TASK OBJECTIVE -> Transcribe word for word the lines below from the line with "ΔV_atom/V_atom 0.610 %" through the line with "distance 2.787 Å", ends included.

EXTRACTED MATERIAL ->
*** Begin section ***

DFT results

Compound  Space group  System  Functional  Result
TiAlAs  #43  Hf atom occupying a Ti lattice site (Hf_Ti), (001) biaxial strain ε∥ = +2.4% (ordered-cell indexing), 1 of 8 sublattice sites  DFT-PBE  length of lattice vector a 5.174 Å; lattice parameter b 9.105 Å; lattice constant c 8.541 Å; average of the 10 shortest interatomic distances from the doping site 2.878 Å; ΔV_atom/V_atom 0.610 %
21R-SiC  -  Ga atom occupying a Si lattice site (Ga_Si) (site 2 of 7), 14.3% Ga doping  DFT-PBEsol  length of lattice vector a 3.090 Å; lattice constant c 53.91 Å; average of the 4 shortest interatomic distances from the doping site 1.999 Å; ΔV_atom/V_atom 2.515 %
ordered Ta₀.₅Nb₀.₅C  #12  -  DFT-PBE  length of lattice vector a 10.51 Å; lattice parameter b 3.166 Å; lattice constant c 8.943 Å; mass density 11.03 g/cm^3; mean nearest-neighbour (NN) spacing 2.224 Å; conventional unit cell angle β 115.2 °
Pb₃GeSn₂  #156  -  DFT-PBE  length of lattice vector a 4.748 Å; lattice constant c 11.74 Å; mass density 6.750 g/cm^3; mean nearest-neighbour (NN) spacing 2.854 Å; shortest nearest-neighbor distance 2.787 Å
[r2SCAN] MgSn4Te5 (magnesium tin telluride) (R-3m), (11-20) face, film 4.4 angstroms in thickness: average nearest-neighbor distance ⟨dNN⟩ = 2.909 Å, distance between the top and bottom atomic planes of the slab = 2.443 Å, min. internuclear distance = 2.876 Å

*** End section ***

ANSWER SECTION ->
TiAlAs  #43  Hf atom occupying a Ti lattice site (Hf_Ti), (001) biaxial strain ε∥ = +2.4% (ordered-cell indexing), 1 of 8 sublattice sites  DFT-PBE  length of lattice vector a 5.174 Å; lattice parameter b 9.105 Å; lattice constant c 8.541 Å; average of the 10 shortest interatomic distances from the doping site 2.878 Å; ΔV_atom/V_atom 0.610 %
21R-SiC  -  Ga atom occupying a Si lattice site (Ga_Si) (site 2 of 7), 14.3% Ga doping  DFT-PBEsol  length of lattice vector a 3.090 Å; lattice constant c 53.91 Å; average of the 4 shortest interatomic distances from the doping site 1.999 Å; ΔV_atom/V_atom 2.515 %
ordered Ta₀.₅Nb₀.₅C  #12  -  DFT-PBE  length of lattice vector a 10.51 Å; lattice parameter b 3.166 Å; lattice constant c 8.943 Å; mass density 11.03 g/cm^3; mean nearest-neighbour (NN) spacing 2.224 Å; conventional unit cell angle β 115.2 °
Pb₃GeSn₂  #156  -  DFT-PBE  length of lattice vector a 4.748 Å; lattice constant c 11.74 Å; mass density 6.750 g/cm^3; mean nearest-neighbour (NN) spacing 2.854 Å; shortest nearest-neighbor distance 2.787 Å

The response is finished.